= Work task =
Among the entries below, find the line with "volume: 16.7 Å³ per atom", then quote it and each following line up to and including the line with "Seebeck coefficient with", and nothing else.

*** Begin section ***

## Sr₃AsP [Pnma], temperature: 300
r²SCAN results
lattice thermal conductivity along c at 300 K by the Boltzmann equation in r2SCAN: 1.12 W/(m K)

## Ti₂NbSn [Cmcm], wavelength: 633, thickness: 10
GGA-PBEsol results
least plasma energy over polarisations: 2.79 eV
ratio of the second-greatest to the greatest of the three principal plasma energies: 0.91
reflectance at 633 nm: 55 %
plasmonic quality −ε1/ε2 at 633 nm: 0.00
lightness L*: 78
redness a*: 0.00

## ScInTe₃ [Cmc2₁], start: r²SCAN
G0W0 from r2SCAN results
least direct gap by G0W0 from r2SCAN: 1.57 eV
excess of the least direct gap over the band gap by G0W0 from r2SCAN: 0.09 eV

## Fe₂Al₂Sb₂O₉ [Pbam], temperature: 300, mass of: Sb, mass: 209.0
Boltzmann equation in r2SCAN+U, with Sb's mass set to 209 results
remark: without scattering by spins
mean lattice thermal conductivity at 300 K by the Boltzmann equation in r2SCAN+U, with one element's mass changed: 9.31 W/(m K)
lattice thermal conductivity in its best direction at 300 K by the Boltzmann equation in r2SCAN+U, with one element's mass changed: 11.22 W/(m K)
lattice thermal conductivity in its worst direction at 300 K by the Boltzmann equation in r2SCAN+U, with one element's mass changed: 8.03 W/(m K)
ratio of the best direction's lattice thermal conductivity to the worst's at 300 K by the Boltzmann equation in r2SCAN+U, with one element's mass changed: 1.40
mean lattice thermal conductivity with one isotope of each element at 300 K by the Boltzmann equation in r2SCAN+U, with one element's mass changed: 9.39 W/(m K)
lattice thermal conductivity along a at 300 K by the Boltzmann equation in r2SCAN+U, with one element's mass changed: 8.03 W/(m K)

## Pr2Rh2Cu [Cmce], (130) surface
r²SCAN results
surface energy: 1.25 J/m²

## Ba₄Hf₃TiO₁₂ [P4/mmm], (201) facet
r²SCAN results
remark: may be polar
surface energy: 1.41 J/m²

## Zr2TiC3 [P-3m1]
r²SCAN results
phonon-limited resistivity at 300 K along the best direction: 16.32 μΩ cm

## AuGa [Pnma]
the Boltzmann equation for a metal (on r2SCAN's electron-phonon coupling, with PBEsol's spin-orbit correction) results
mean free path of electrons at 300 K in r2SCAN, with any correction for spin-orbit coupling: 9.1 nm
phonon-limited resistivity at 300 K in r2SCAN, with any correction for spin-orbit coupling: 16.20 μΩ cm
resistivity at 300 K of a square wire 8 nm wide in r2SCAN, with any correction for spin-orbit coupling: 20.3 μΩ cm
Drude lifetime of the electrons at 300 K: 8.08 fs
ratio of the highest to the lowest resistivity by direction in r2SCAN, with any correction for spin-orbit coupling: 1.82
phonon-limited resistivity at 300 K along the best direction in r2SCAN, with any correction for spin-orbit coupling: 12.50 μΩ cm

## Ti₃SnO₈ [P2]
derived from HSE06, and from the Bethe-Salpeter equation (on r2SCAN's bands, from G0W0's gap), with any spin-orbit correction results
photon energy of the first bright exciton, with its try's spin-orbit shift: 3.90 eV

## NaErTe2 [R-3m]
Meep, on r2SCAN+rVV10 with the gap of HSE06 results
wire-grid extinction ratio at 193 nm: 26.8 dB
wire-grid transmittance at 193 nm: 29 %

## Al₂BiP [I4̄2d]
r²SCAN results
density: 4.77 g/cm³
energy above competing phases: 59 meV/atom
cohesive energy: 3.53 eV/atom

## Sc₆Ru₅Ag [Immm]
r²SCAN results
volume: 16.7 Å³ per atom

## HfGa2-type TiAl₂
isotropic Eliashberg theory in r2SCAN results
superconducting temperature by isotropic Eliashberg theory: 0.0 K

## PdZn₂ [Cmm2]
r²SCAN results
ratio of the second-greatest to the greatest of the three principal plasma energies: 0.86
share of sunlight that a flat surface absorbs: 30 %
transmittance of daylight through a film 10 nm thick: 34 %
plasmonic quality −ε1/ε2 at 532 nm: 0.77
reflectance at 532 nm: 62 %
contrast of the reflectance between polarisations at 532 nm: 4 points

## Cu2CdSiTe2Se2 [Fmm2]
HSE results
computed band gap: 1.16 eV

## kesterite Ag₂ZnSnTe₄
AMSET without the carriers' screening of phonons (r2SCAN's bands fitted to HSE06's, with spin-orbit coupling) results
Seebeck coefficient with 10¹⁹ holes per cm³ at 600 K by AMSET: 349 μV/K
rate at which polar phonons scatter holes in the pure crystal at 600 K: 47.7 per ps

## Ti₃SnN₂ [P6₃/mmc], (101̄2) facet
r²SCAN results
work function: 3.50 eV

## Sc₂Zr₃N₄ [P3̄m1]
Meep, on r2SCAN results
wire-grid extinction ratio at 365 nm: 14.5 dB
wire-grid transmittance at 365 nm: 70 %

## Mg₅SeS₄ [I4/mmm]
Boltzmann equation in the hybrid HSE06 results
share of the lattice thermal conductivity that is tunnelling between modes at 300 K by the Boltzmann equation in HSE06: 6.75 %
ratio of the best direction's lattice thermal conductivity to the worst's at 300 K by the Boltzmann equation in HSE06: 1.46
lattice thermal conductivity in its worst direction at 300 K by the Boltzmann equation in HSE06: 5.33 W/(m K)
mean width of the phonons, as a share of their frequency, at 300 K by the Boltzmann equation in HSE06: 2.44 %
mean lattice thermal conductivity at 300 K by the Boltzmann equation in HSE06: 6.98 W/(m K)
mean lattice thermal conductivity in HSE06 at 300 K in grains of 20 nm: 3.11 W/(m K)

## NiTeO₄ [P2₁/c]
r²SCAN results
remark: without scattering by spins
lattice thermal conductivity along a at 300 K by the Boltzmann equation in r2SCAN: 15.62 W/(m K)
lattice thermal conductivity along b at 300 K by the Boltzmann equation in r2SCAN: 16.25 W/(m K)
lattice thermal conductivity along c at 300 K by the Boltzmann equation in r2SCAN: 23.47 W/(m K)
mean lattice thermal conductivity with one isotope of each element at 300 K by the Boltzmann equation in r2SCAN: 19.53 W/(m K)
lattice thermal conductivity in its best direction at 300 K by the Boltzmann equation in r2SCAN: 25.25 W/(m K)

## Li₄Ni₃Ti₃Sb₂O₁₆ [C2/m]
r2SCAN+U results
largest atomic moment: 1.69 μB
magnetisation: 0.00 T
lead of parallel spins over the best other order: -4 meV per magnetic atom

## DyFe₄Be [P6/mmm]
r²SCAN results
density: 7.87 g/cm³
energy above competing phases: 47 meV/atom
states at Fermi level: 0.61 per eV per atom

## Cd₃ZnS₄ [I4̄2m]
r²SCAN results
density: 4.64 g/cm³
energy above competing phases: 9 meV/atom
cohesive energy: 2.91 eV/atom

## La3Cr2N6 [I4/mmm]
r²SCAN results
ratio of the second-greatest to the greatest of the three principal plasma energies: 1
share of sunlight that a flat surface absorbs: 60 %
transmittance of daylight through a film 200 nm thick: 0.00 %
plasmonic quality −ε1/ε2 at 555 nm: 0.00
reflectance at 555 nm: 30 %
contrast of the reflectance between polarisations at 555 nm: 1 points

## Er₇Ni₂Te₂ [Imm2]
r2SCAN+rVV10 results
formation energy: -0.77 eV per atom

## elpasolite K₂NaCrF₆, (100) facet
r2SCAN+U results
surface energy: 0.54 J/m²

## B2 ScIr [Pm3̄m]
r²SCAN results
resistivity at 300 K: 3.1 μΩ cm

## Ga₂Se₅ [C2/m]
DD-r2SCANH with spin-orbit coupling results
computed band gap: 1.99 eV

## RbCu₃Se₂ [P3̄m1]
derived from AMSET without the carriers' screening of phonons (r2SCAN's bands fitted to HSE06's, with spin-orbit coupling), and from the phonons' Boltzmann equation (r2SCAN) results
peak figure of merit with electrons at 600 K for the lattice scaled from 300 K: 0.515

## SnSi₂O₆ [C2/c]
HSE results
computed least direct gap: 5.31 eV

## NbTe₄Br [C2/c]
HSE results
volume: 33.0 Å³ per atom

## FePS [P2₁/c], (100) facet, treated as non-magnetic
r²SCAN results
surface energy: 1.13 J/m²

*** End section ***

= Output for this exercise =
volume: 16.7 Å³ per atom

## HfGa2-type TiAl₂
isotropic Eliashberg theory in r2SCAN results
superconducting temperature by isotropic Eliashberg theory: 0.0 K

## PdZn₂ [Cmm2]
r²SCAN results
ratio of the second-greatest to the greatest of the three principal plasma energies: 0.86
share of sunlight that a flat surface absorbs: 30 %
transmittance of daylight through a film 10 nm thick: 34 %
plasmonic quality −ε1/ε2 at 532 nm: 0.77
reflectance at 532 nm: 62 %
contrast of the reflectance between polarisations at 532 nm: 4 points

## Cu2CdSiTe2Se2 [Fmm2]
HSE results
computed band gap: 1.16 eV

## kesterite Ag₂ZnSnTe₄
AMSET without the carriers' screening of phonons (r2SCAN's bands fitted to HSE06's, with spin-orbit coupling) results
Seebeck coefficient with 10¹⁹ holes per cm³ at 600 K by AMSET: 349 μV/K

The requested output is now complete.